_What this task involves:_
Reproduce the full set of records that follow, exactly as shown.

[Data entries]
BEGIN
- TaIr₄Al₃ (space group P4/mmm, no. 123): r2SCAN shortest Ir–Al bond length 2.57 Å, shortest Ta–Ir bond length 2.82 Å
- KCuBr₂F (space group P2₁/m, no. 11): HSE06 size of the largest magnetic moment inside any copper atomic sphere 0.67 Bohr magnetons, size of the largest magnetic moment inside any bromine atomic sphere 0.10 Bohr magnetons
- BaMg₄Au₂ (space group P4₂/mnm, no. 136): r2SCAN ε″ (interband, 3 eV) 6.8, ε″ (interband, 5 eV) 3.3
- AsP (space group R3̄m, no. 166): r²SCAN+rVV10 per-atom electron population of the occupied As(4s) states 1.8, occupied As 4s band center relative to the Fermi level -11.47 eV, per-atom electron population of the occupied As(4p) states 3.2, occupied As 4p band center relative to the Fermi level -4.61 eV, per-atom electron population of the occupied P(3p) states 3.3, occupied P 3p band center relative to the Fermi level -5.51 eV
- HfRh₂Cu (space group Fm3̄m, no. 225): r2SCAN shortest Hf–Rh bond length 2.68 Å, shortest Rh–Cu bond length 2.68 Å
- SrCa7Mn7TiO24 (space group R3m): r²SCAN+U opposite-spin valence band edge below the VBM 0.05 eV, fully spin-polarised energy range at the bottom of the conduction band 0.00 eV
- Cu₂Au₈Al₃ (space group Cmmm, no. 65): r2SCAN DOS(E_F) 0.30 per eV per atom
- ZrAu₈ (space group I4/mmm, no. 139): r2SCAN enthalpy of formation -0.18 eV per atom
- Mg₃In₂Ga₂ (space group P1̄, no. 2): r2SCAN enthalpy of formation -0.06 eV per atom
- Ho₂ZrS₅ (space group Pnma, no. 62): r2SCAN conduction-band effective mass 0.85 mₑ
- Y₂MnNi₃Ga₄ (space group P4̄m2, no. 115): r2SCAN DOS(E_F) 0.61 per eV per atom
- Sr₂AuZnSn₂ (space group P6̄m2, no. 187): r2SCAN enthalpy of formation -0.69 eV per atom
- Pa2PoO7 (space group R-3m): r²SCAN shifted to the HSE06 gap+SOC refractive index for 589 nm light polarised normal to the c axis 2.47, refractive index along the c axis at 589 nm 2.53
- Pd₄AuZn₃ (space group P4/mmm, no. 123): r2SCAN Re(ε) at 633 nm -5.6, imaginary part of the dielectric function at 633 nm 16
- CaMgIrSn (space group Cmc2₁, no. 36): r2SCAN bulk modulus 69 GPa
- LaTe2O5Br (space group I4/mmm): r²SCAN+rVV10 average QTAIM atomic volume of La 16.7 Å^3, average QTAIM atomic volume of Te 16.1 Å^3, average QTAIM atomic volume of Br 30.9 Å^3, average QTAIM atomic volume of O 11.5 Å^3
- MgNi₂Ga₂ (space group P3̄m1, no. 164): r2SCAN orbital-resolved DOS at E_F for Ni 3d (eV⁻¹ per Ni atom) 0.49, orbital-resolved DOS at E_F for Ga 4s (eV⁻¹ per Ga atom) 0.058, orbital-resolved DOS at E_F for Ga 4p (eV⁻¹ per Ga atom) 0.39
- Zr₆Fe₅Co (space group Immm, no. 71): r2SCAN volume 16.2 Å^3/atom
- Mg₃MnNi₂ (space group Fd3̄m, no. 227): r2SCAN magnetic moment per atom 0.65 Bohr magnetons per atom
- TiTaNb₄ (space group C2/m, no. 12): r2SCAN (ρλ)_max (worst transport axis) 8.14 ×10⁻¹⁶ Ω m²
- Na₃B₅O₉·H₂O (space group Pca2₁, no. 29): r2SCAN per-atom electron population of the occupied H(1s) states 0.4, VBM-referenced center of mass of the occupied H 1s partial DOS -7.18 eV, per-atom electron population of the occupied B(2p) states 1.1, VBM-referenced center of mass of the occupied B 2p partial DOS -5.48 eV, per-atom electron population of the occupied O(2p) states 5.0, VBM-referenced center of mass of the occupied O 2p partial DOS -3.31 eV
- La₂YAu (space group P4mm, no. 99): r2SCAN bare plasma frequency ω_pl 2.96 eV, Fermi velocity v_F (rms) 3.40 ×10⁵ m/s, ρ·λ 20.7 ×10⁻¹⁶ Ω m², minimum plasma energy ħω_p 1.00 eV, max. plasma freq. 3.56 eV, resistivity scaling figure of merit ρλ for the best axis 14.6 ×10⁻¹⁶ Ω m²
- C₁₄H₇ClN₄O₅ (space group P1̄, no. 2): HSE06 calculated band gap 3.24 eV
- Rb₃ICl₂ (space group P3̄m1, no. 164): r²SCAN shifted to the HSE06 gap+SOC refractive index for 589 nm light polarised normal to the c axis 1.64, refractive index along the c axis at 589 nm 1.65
END
_Solution for this problem:_
- TaIr₄Al₃ (space group P4/mmm, no. 123): r2SCAN shortest Ir–Al bond length 2.57 Å, shortest Ta–Ir bond length 2.82 Å
- KCuBr₂F (space group P2₁/m, no. 11): HSE06 size of the largest magnetic moment inside any copper atomic sphere 0.67 Bohr magnetons, size of the largest magnetic moment inside any bromine atomic sphere 0.10 Bohr magnetons
- BaMg₄Au₂ (space group P4₂/mnm, no. 136): r2SCAN ε″ (interband, 3 eV) 6.8, ε″ (interband, 5 eV) 3.3
- AsP (space group R3̄m, no. 166): r²SCAN+rVV10 per-atom electron population of the occupied As(4s) states 1.8, occupied As 4s band center relative to the Fermi level -11.47 eV, per-atom electron population of the occupied As(4p) states 3.2, occupied As 4p band center relative to the Fermi level -4.61 eV, per-atom electron population of the occupied P(3p) states 3.3, occupied P 3p band center relative to the Fermi level -5.51 eV
- HfRh₂Cu (space group Fm3̄m, no. 225): r2SCAN shortest Hf–Rh bond length 2.68 Å, shortest Rh–Cu bond length 2.68 Å
- SrCa7Mn7TiO24 (space group R3m): r²SCAN+U opposite-spin valence band edge below the VBM 0.05 eV, fully spin-polarised energy range at the bottom of the conduction band 0.00 eV
- Cu₂Au₈Al₃ (space group Cmmm, no. 65): r2SCAN DOS(E_F) 0.30 per eV per atom
- ZrAu₈ (space group I4/mmm, no. 139): r2SCAN enthalpy of formation -0.18 eV per atom
- Mg₃In₂Ga₂ (space group P1̄, no. 2): r2SCAN enthalpy of formation -0.06 eV per atom
- Ho₂ZrS₅ (space group Pnma, no. 62): r2SCAN conduction-band effective mass 0.85 mₑ
- Y₂MnNi₃Ga₄ (space group P4̄m2, no. 115): r2SCAN DOS(E_F) 0.61 per eV per atom
- Sr₂AuZnSn₂ (space group P6̄m2, no. 187): r2SCAN enthalpy of formation -0.69 eV per atom
- Pa2PoO7 (space group R-3m): r²SCAN shifted to the HSE06 gap+SOC refractive index for 589 nm light polarised normal to the c axis 2.47, refractive index along the c axis at 589 nm 2.53
- Pd₄AuZn₃ (space group P4/mmm, no. 123): r2SCAN Re(ε) at 633 nm -5.6, imaginary part of the dielectric function at 633 nm 16
- CaMgIrSn (space group Cmc2₁, no. 36): r2SCAN bulk modulus 69 GPa
- LaTe2O5Br (space group I4/mmm): r²SCAN+rVV10 average QTAIM atomic volume of La 16.7 Å^3, average QTAIM atomic volume of Te 16.1 Å^3, average QTAIM atomic volume of Br 30.9 Å^3, average QTAIM atomic volume of O 11.5 Å^3
- MgNi₂Ga₂ (space group P3̄m1, no. 164): r2SCAN orbital-resolved DOS at E_F for Ni 3d (eV⁻¹ per Ni atom) 0.49, orbital-resolved DOS at E_F for Ga 4s (eV⁻¹ per Ga atom) 0.058, orbital-resolved DOS at E_F for Ga 4p (eV⁻¹ per Ga atom) 0.39
- Zr₆Fe₅Co (space group Immm, no. 71): r2SCAN volume 16.2 Å^3/atom
- Mg₃MnNi₂ (space group Fd3̄m, no. 227): r2SCAN magnetic moment per atom 0.65 Bohr magnetons per atom
- TiTaNb₄ (space group C2/m, no. 12): r2SCAN (ρλ)_max (worst transport axis) 8.14 ×10⁻¹⁶ Ω m²
- Na₃B₅O₉·H₂O (space group Pca2₁, no. 29): r2SCAN per-atom electron population of the occupied H(1s) states 0.4, VBM-referenced center of mass of the occupied H 1s partial DOS -7.18 eV, per-atom electron population of the occupied B(2p) states 1.1, VBM-referenced center of mass of the occupied B 2p partial DOS -5.48 eV, per-atom electron population of the occupied O(2p) states 5.0, VBM-referenced center of mass of the occupied O 2p partial DOS -3.31 eV
- La₂YAu (space group P4mm, no. 99): r2SCAN bare plasma frequency ω_pl 2.96 eV, Fermi velocity v_F (rms) 3.40 ×10⁵ m/s, ρ·λ 20.7 ×10⁻¹⁶ Ω m², minimum plasma energy ħω_p 1.00 eV, max. plasma freq. 3.56 eV, resistivity scaling figure of merit ρλ for the best axis 14.6 ×10⁻¹⁶ Ω m²
- C₁₄H₇ClN₄O₅ (space group P1̄, no. 2): HSE06 calculated band gap 3.24 eV
- Rb₃ICl₂ (space group P3̄m1, no. 164): r²SCAN shifted to the HSE06 gap+SOC refractive index for 589 nm light polarised normal to the c axis 1.64, refractive index along the c axis at 589 nm 1.65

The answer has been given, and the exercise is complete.